Please start at the first line of the records beneath and quote each line exactly, ending with the line containing "harmonic freq. (deuterated, H → D): 333 cm^-1".

Stored data:
((

Simulation summary

## m-ZrO2, zirconium-site vacancy paired with an interstitial hydrogen atom (V_Zr–H_i), charge -3, C1 symmetry, local vibrational mode: the 2nd highest of 2, a bend or wag of H across its bond to O
r2SCAN results
remark: the structure may be metastable in r2SCAN
ν_harm: 968 cm^-1
harmonic vibrational frequency with ¹⁸O substituted for ¹⁶O at an O site 0.98 Å from the defect H atom: 965 cm^-1

## AlN(10-10), with one NH2 on each top Al and one H on each top N, band of the rock of CH3 bonded to Si (the highest in wavenumber of 3 such; 3 modes per cell) at the reacting site after the step N-H* + SiMe3(NMe2) → N-SiMe3* + HNMe2, 0.9 nm² cell
PBEsol results
remark: the product may have lower forms
intensity-weighted centroid of the harmonic frequencies: 808 cm^-1

## clean, 2×1-reconstructed (001) face of silicon, band of the rock of GeH3 bonded to Ge (2 modes per cell) at the reacting site after the step GeH4(g) → GeH3* + H* (at neighbouring atoms of two dimers in one row (bare Si and bare Ge)), slab model with a cell area of 2.4 nm²
r2SCAN+rVV10 results
remark: the product may have lower forms
intensity-weighted centroid of the harmonic frequencies: 454 cm^-1
harmonic freq. (deuterated, H → D): 333 cm^-1

## α-quartz SiO2 [P3221], carbon-on-silicon substitution paired with a magnesium-on-silicon substitution (C_Si–Mg_Si), charge -2, C1 symmetry, local vibrational mode: the 2nd highest of 4, mostly of atoms other than the defect's C, in a phonon gap
PBEsol at r2SCAN's lattice results
remark: its lab check passed, but had no case like this
ν_harm: 956 cm^-1

## β-Si3N4 [P63/m], C on Si's site next to Mg on Si's site, charge -1, C1 symmetry, local vibrational mode: the 2nd highest of 3 found about its light atoms
PBEsol at r2SCAN's lattice results
remark: further local modes may be missing
ν_harm: 1215 cm^-1

## hydroxylated monoclinic HfO2(-111), with 2.3 terminal OH and 2.3 bridging OH per nm², band of the O-H stretch of hydrogen-bonded OH bonded to two Hf (one mode per cell) at the reacting site before the step OH* + CF3COOH → O2CCF3* + H2O, 1.3 nm² cell
PBEsol results
remark: such values missed their lab check in r2SCAN+rVV10
ν̃_harm: 2687 cm^-1

## ordered Hf0.5Zr0.5O2 [Pc], fluorine-on-oxygen substitution paired with a nitrogen-on-oxygen substitution (F_O–N_O), polar orthorhombic phase, Hf and Zr in alternate (001) planes, charge +2, at a 3-fold site of O, C1 symmetry, local vibrational mode: the only one
PBEsol at r2SCAN's lattice results
remark: its lab check passed, but had no case like this; the structure may be metastable in r2SCAN; may lie within the host's longitudinal optical band
ν_harm: 803 cm^-1

## alpha-Al2O3 [R-3c], C on Al's site next to N on O's site, charge -2, C1 symmetry, local vibrational mode: the only one, mainly a stretch of C-N
r2SCAN results
remark: its lab check passed, but had no case like this
ν_harm: 1780 cm^-1
ν̃_harm (¹⁴N → ¹⁵N at the defect's N): 1751 cm^-1
ω_harm (¹²C → ¹³C at the defect's C): 1746 cm^-1

## bare Ru(0001), band of the rock of CH3 bonded to Ru and Si (mixed with the rock of CH3 bonded to Si; the highest in wavenumber of 3 such; one mode per cell) at the reacting site before the step Cl* + SiMe3* → SiMe3Cl (earlier: SiMe3Cl dissociates at its bond to Cl), 1.0 nm² cell
PBEsol results
remark: such values missed their lab check in r2SCAN+rVV10
ν̃_harm: 797 cm^-1

## Ge(100)-(2×1) with 0.5 ML OH and 0.5 ML H (one of each on every dimer, OH all on one side of the row), band of the antisymmetric C-H stretch of CH2 bonded to C and N (2 modes per cell) at the reacting site after the step O-H* + Hf(NEtMe)4 → O-Hf(NEtMe)3* + HNEtMe, slab model with a cell area of 1.3 nm²
rev-vdW-DF2 results
remark: the product may have lower forms
intensity-weighted centroid of the harmonic frequencies: 2847 cm^-1

## rock-salt MgO, boron-on-magnesium substitution paired with a boron-on-magnesium substitution (B_Mg–B_Mg), charge 0, C2 symmetry, local vibrational mode: the highest of 6, shared by the defect's B and B
PBEsol at r2SCAN's lattice results
remark: its lab check passed, but had no case like this; the structure may be metastable in r2SCAN
ν_harm: 1306 cm^-1

## clean Cu(111), band of the C-C stretch of CH bonded to two C (mixed with the bend of CH bonded to two C; the 3rd highest in wavenumber of 3 such; one mode per cell) at the reacting site after the step aniline → NHPh* + H* (aniline dissociates at a bond to H), slab model with a cell area of 0.9 nm²
PBEsol results
remark: such values missed their lab check in r2SCAN+rVV10; the product may have lower forms
ν̃_harm: 1009 cm^-1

))

• Exercise answer:
Simulation summary

## m-ZrO2, zirconium-site vacancy paired with an interstitial hydrogen atom (V_Zr–H_i), charge -3, C1 symmetry, local vibrational mode: the 2nd highest of 2, a bend or wag of H across its bond to O
r2SCAN results
remark: the structure may be metastable in r2SCAN
ν_harm: 968 cm^-1
harmonic vibrational frequency with ¹⁸O substituted for ¹⁶O at an O site 0.98 Å from the defect H atom: 965 cm^-1

## AlN(10-10), with one NH2 on each top Al and one H on each top N, band of the rock of CH3 bonded to Si (the highest in wavenumber of 3 such; 3 modes per cell) at the reacting site after the step N-H* + SiMe3(NMe2) → N-SiMe3* + HNMe2, 0.9 nm² cell
PBEsol results
remark: the product may have lower forms
intensity-weighted centroid of the harmonic frequencies: 808 cm^-1

## clean, 2×1-reconstructed (001) face of silicon, band of the rock of GeH3 bonded to Ge (2 modes per cell) at the reacting site after the step GeH4(g) → GeH3* + H* (at neighbouring atoms of two dimers in one row (bare Si and bare Ge)), slab model with a cell area of 2.4 nm²
r2SCAN+rVV10 results
remark: the product may have lower forms
intensity-weighted centroid of the harmonic frequencies: 454 cm^-1
harmonic freq. (deuterated, H → D): 333 cm^-1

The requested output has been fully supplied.